- Exercise aim: Copy each line of the data below with the word "from".

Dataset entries
........

First-principles data

porous carbon-doped oxide (SiCOH) with a methyl-to-silicon ratio of 2:3 (Si<sub>27</sub>C<sub>18</sub>O<sub>45</sub>H<sub>54</sub> supercell), one N2 molecule, at the TS, bottleneck of one cell, d(center–nearest atom) = 2.56 Å in the unperturbed host, guest–host d<sub>min</sub> = 2.81 Å for N···H / r2SCAN+rVV10 (remark: the glass is a bond-switching model; a lower path may be missing; the top is approximate, as no saddle converged) / highest harmonic frequency of the guest (host atoms fixed): 2500 cm^-1 / 2nd highest harmonic frequency of the guest (host atoms fixed): 80 cm^-1 / 3rd highest harmonic frequency of the guest (host atoms fixed): 80 cm^-1 / 4th largest harmonic wavenumber of the guest species with the host immobilized: 70 cm^-1 / 5th largest harmonic wavenumber of the guest species with the host immobilized: 40 cm^-1
amorphous organosilica (SiCOH) with a quarter of its siloxane linkages replaced by Si-CH<sub>2</sub>-Si (represented by Si<sub>32</sub>C<sub>16</sub>O<sub>48</sub>H<sub>32</sub>), one CH4 molecule, at rest in the lowest-energy site of one cell, centered 2.69 Å from the nearest atom of the pristine glass, shortest H–H contact 2.36 Å / r2SCAN+rVV10 (remark: the glass is a bond-switching model) / 13th largest harmonic wavenumber of the guest species with the host immobilized: 110 cm^-1 / 14th largest harmonic wavenumber of the guest species with the host immobilized: 100 cm^-1 / 15th largest harmonic wavenumber of the guest species with the host immobilized: 70 cm^-1
regular-density glassy SiO<sub>2</sub> (structure created by bond switching), one Ar atom, single-cell bottleneck in a ring containing 12 silicon and 12 oxygen atoms, center-to-nearest-atom distance 2.53 Å in the pristine glass, closest approach 2.74 Å between Ar and O, evaluated at the transition state / r2SCAN+rVV10 (remark: the glass is a bond-switching model) / highest harmonic frequency of the guest (host atoms fixed): 200 cm^-1 / 2nd highest harmonic frequency of the guest (host atoms fixed): 110 cm^-1
glassy Ta<sub>3</sub>N<sub>5</sub>, one H2O molecule, guest stationary in the most stable position of one cell, its centre 2.43 Å from the nearest atom of the empty glass, nearest guest–host pair H–N at 1.54 Å / r2SCAN+rVV10 (remark: a learned potential made the glass; for the intact gas, which may also react with the glass) / 7th largest harmonic wavenumber of the guest species with the host immobilized: 450 cm^-1 / 8th largest harmonic wavenumber of the guest species with the host immobilized: 270 cm^-1 / 9th largest harmonic wavenumber of the guest species with the host immobilized: 150 cm^-1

........

- Exercise response:
amorphous organosilica (SiCOH) with a quarter of its siloxane linkages replaced by Si-CH<sub>2</sub>-Si (represented by Si<sub>32</sub>C<sub>16</sub>O<sub>48</sub>H<sub>32</sub>), one CH4 molecule, at rest in the lowest-energy site of one cell, centered 2.69 Å from the nearest atom of the pristine glass, shortest H–H contact 2.36 Å / r2SCAN+rVV10 (remark: the glass is a bond-switching model) / 13th largest harmonic wavenumber of the guest species with the host immobilized: 110 cm^-1 / 14th largest harmonic wavenumber of the guest species with the host immobilized: 100 cm^-1 / 15th largest harmonic wavenumber of the guest species with the host immobilized: 70 cm^-1
glassy Ta<sub>3</sub>N<sub>5</sub>, one H2O molecule, guest stationary in the most stable position of one cell, its centre 2.43 Å from the nearest atom of the empty glass, nearest guest–host pair H–N at 1.54 Å / r2SCAN+rVV10 (remark: a learned potential made the glass; for the intact gas, which may also react with the glass) / 7th largest harmonic wavenumber of the guest species with the host immobilized: 450 cm^-1 / 8th largest harmonic wavenumber of the guest species with the host immobilized: 270 cm^-1 / 9th largest harmonic wavenumber of the guest species with the host immobilized: 150 cm^-1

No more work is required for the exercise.